◆ **Work instructions**
Where does "electron" appear in the data? Return each line that holds it.

(Dataset records Opens)

crystal	symmetry	theory	result
AuBaBiSe3	P21/m, #11	r²SCAN+rVV10	bulk modulus under hydrostatic loading 40.0 GPa
Cs2MnI2Br4	I4/mmm	r²SCAN+U+rVV10	me* in the ab plane 1.2 m0; c-axis electron effective mass 0.18 m0
Ca3Cu2Mg2Sb4	P-3m1, #164	r²SCAN+rVV10	me* in the ab plane 0.25 m0; c-axis electron effective mass 2.1 m0
PPd3Sr	P4/nmm, #129	r2SCAN	CIE 1976 lightness 76; redness (a*) -2; color parameter b* 5; C* (CIELAB color) 5
Cu2RuSc2	I4/mmm, #139	r2SCAN	principal component of the electric field gradient at the scandium site 0.53 ×10²¹ V/m²; ηQ(Sc) 0.00; Sc quadrupolar coupling magnitude 2.80 MHz; highest Sc NQR frequency 0.601 MHz; principal component of the electric field gradient at the ruthenium site 3.58 ×10²¹ V/m²; ηQ(Ru) 0.00
Al3Co2CuZr3	P-62m, #189	r2SCAN	principal component of the electric field gradient at the zirconium site 6.16 ×10²¹ V/m²; ηQ(Zr) 0.32; Zr quadrupolar coupling magnitude 26.2 MHz; highest Zr NQR frequency 7.71 MHz; principal component of the electric field gradient at the cobalt site 8.48 ×10²¹ V/m²; ηQ(Co) 0.00
In5La2Ni4	Fmmm, #69	r2SCAN	nearest-neighbour bond length d(Ni–In) 2.45 Å; nearest-neighbour bond length d(La–Ni) 3.10 Å
epsilon-GaTe	P-6m2	r²SCAN+rVV10	mean Bader effective charge QB of Ga 0.49 e; mean Bader effective charge QB of Te -0.49 e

- ReTe2 (P63/mmc): LDA N(E) within ~0.2 eV of E_F 0.854 states/eV per atom
- chalcopyrite copper aluminium diselenide: PBEsol density 4.817 g/cm3, average nearest-neighbor distance ⟨d_NN⟩ 2.402 Å, unit-cell parameter a 5.569 Å, c 11.05 Å, Al-site bond length averaged over the 4 nearest neighbours 2.412 Å [observed: density 4.7 g/cm³ (chalcopyrite), a = 5.617, c = 10.92 Å (chalcopyrite, 298 K)]
- Pb2ZnF6 (I4/mmm): rVV10 m_e* 0.83 mₑ
- Tl2Ba2CuO6 (I4/mmm), +1.5% biaxial strain in the (100) plane: PBE c 24.20 Å, density 7.543 g/cm3, average nearest-neighbor distance ⟨d_NN⟩ 2.145 Å, minimum first-shell coordination distance d_min of Cu 1.933 Å, distance from Cu to its farthest first-shell neighbor 1.983 Å [observed: unstrained Tl2Ba2CuO6 (I4/mmm): a = 3.866, c = 23.239 Å (O6+delta), density 8.06 g/cm³]
- Ge2CO2 (I-4m2, #119), +0.5% equibiaxial strain in (001): r2SCAN+D3(BJ) calculated minimum vertical band gap 1.951 eV
- PtNiCu2Al4 (Pmm2, #25): r2SCAN (remark: doubtful: it includes the strain energy of another functional's geometry) heat of formation -0.54 eV/atom
- GaAl2N3 (Cm, #8): PET-OMat-S (machine-learned potential) heat of formation -1.14 eV/atom
- InGaP2 (Cm), at 1 GPa: r2SCAN directional harmonic mean hole mass ⟨1/m_h*⟩⁻¹ 0.214 mₑ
{"formula": "Ag2Te2S", "sg": "C2/m", "case": "(001) surface", "xc": "RPBE", "remark": "relaxed again to a c axis 28% longer than its try's", "DFT-RPBE adsorption energy E_ads of H [eV]": 0.11, "DFT-RPBE adsorption energy E_ads of Cl [eV]": 0.34, "hydrogen adsorption energy minus chlorine adsorption energy calculated with the RPBE functional [eV]": -0.23}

(Dataset records Closes)

◆ **Written response**
Cs2MnI2Br4	I4/mmm	r²SCAN+U+rVV10	me* in the ab plane 1.2 m0; c-axis electron effective mass 0.18 m0
Ca3Cu2Mg2Sb4	P-3m1, #164	r²SCAN+rVV10	me* in the ab plane 0.25 m0; c-axis electron effective mass 2.1 m0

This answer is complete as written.